• [What to work on]
Write the data below out in full, exactly as it stands.

[Dataset entries]
===============

Computed values

| formula | space group | system | functional | εzz (z normal to the (0001) plane) [%] |
|---|---|---|---|---|
| Mo2WNbS8 | P3m1 | +2% biaxial strain in the (0001) plane | PBE+D3(BJ) | -0.561 |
Calculated properties

Compound  Space group  System  Theory  Remark  Result
Co2Al3  I4/mmm  manganese-for-cobalt substitution, site fraction 1/10  SevenNet-l3i5 (machine-learned potential)  -  ΔE_sub 0.6 eV
(001)-oriented Sc3GeS2 surface  Immm  thickness t = 11.2 Å  r2SCAN meta-GGA  -  surface energy γ 1.1 J m-2
InGa4AlAs3N3  P1  -  DFT (PBEsol)  -  mixing energy relative to InGa4AlN6 and InGa4AlAs6 in the P3 structure 180.6 meV/atom
(001)-oriented Ta2Mo2C3 surface  C2/m  thickness t = 5.2 Å  HSE06 hybrid DFT  -  computed band gap E_g 0.0 eV
PtZn3  Pm-3m  copper-for-platinum substitution, site fraction 1/8  DFT (PBEsol)  -  electronic DOS in a window of about ±0.4 eV centered on the Fermi energy 0.291 states/eV per atom
(110)-oriented CaAuZn3 surface  Cmcm  thickness t = 5.1 Å  r2SCAN meta-GGA  doubtful  electron work function 3.7 eV
1T-ZrTe2  P-3m1  Y substituting for Zr, 1 in 9  rSCAN  -  electronic DOS in a window of about ±0.4 eV centered on the Fermi energy 0.216 states/eV per atom
MnPt5P  P4/mmm  neutral manganese vacancy, 28-atom host supercell  DFT (PBEsol)  -  electronic DOS in a window of about ±0.4 eV centered on the Fermi energy 0.591 states/eV per atom; near-E_F spin polarization 29.64 %; net spin magnetization integrated over the cell 12.49 Bohr magnetons; largest on-site spin moment 3.868 Bohr magnetons
Ni2SiO4  Fd-3m  Pd substituting for Ni, 1 in 8  DFT (PBEsol)  -  largest on-site spin moment 1.579 Bohr magnetons
FeCuSbAsO6  R3  -  DFT (PBEsol)  -  largest on-site spin moment 1.812 Bohr magnetons
CsAcS2  R-3m  -  HSE06 hybrid DFT  -  volume per atom 35 A^3/atom
(100)-oriented LaPtRhGe2 surface  P4/nmm  thickness t = 4.3 Å  r2SCAN meta-GGA  -  mean nearest-neighbor separation 2.538 Å; film thickness (nucleus to nucleus) 2.668 Å; closest atom–atom distance 2.429 Å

===============

• [Response to the exercise]
Computed values

| formula | space group | system | functional | εzz (z normal to the (0001) plane) [%] |
|---|---|---|---|---|
| Mo2WNbS8 | P3m1 | +2% biaxial strain in the (0001) plane | PBE+D3(BJ) | -0.561 |
Calculated properties

Compound  Space group  System  Theory  Remark  Result
Co2Al3  I4/mmm  manganese-for-cobalt substitution, site fraction 1/10  SevenNet-l3i5 (machine-learned potential)  -  ΔE_sub 0.6 eV
(001)-oriented Sc3GeS2 surface  Immm  thickness t = 11.2 Å  r2SCAN meta-GGA  -  surface energy γ 1.1 J m-2
InGa4AlAs3N3  P1  -  DFT (PBEsol)  -  mixing energy relative to InGa4AlN6 and InGa4AlAs6 in the P3 structure 180.6 meV/atom
(001)-oriented Ta2Mo2C3 surface  C2/m  thickness t = 5.2 Å  HSE06 hybrid DFT  -  computed band gap E_g 0.0 eV
PtZn3  Pm-3m  copper-for-platinum substitution, site fraction 1/8  DFT (PBEsol)  -  electronic DOS in a window of about ±0.4 eV centered on the Fermi energy 0.291 states/eV per atom
(110)-oriented CaAuZn3 surface  Cmcm  thickness t = 5.1 Å  r2SCAN meta-GGA  doubtful  electron work function 3.7 eV
1T-ZrTe2  P-3m1  Y substituting for Zr, 1 in 9  rSCAN  -  electronic DOS in a window of about ±0.4 eV centered on the Fermi energy 0.216 states/eV per atom
MnPt5P  P4/mmm  neutral manganese vacancy, 28-atom host supercell  DFT (PBEsol)  -  electronic DOS in a window of about ±0.4 eV centered on the Fermi energy 0.591 states/eV per atom; near-E_F spin polarization 29.64 %; net spin magnetization integrated over the cell 12.49 Bohr magnetons; largest on-site spin moment 3.868 Bohr magnetons
Ni2SiO4  Fd-3m  Pd substituting for Ni, 1 in 8  DFT (PBEsol)  -  largest on-site spin moment 1.579 Bohr magnetons
FeCuSbAsO6  R3  -  DFT (PBEsol)  -  largest on-site spin moment 1.812 Bohr magnetons
CsAcS2  R-3m  -  HSE06 hybrid DFT  -  volume per atom 35 A^3/atom
(100)-oriented LaPtRhGe2 surface  P4/nmm  thickness t = 4.3 Å  r2SCAN meta-GGA  -  mean nearest-neighbor separation 2.538 Å; film thickness (nucleus to nucleus) 2.668 Å; closest atom–atom distance 2.429 Å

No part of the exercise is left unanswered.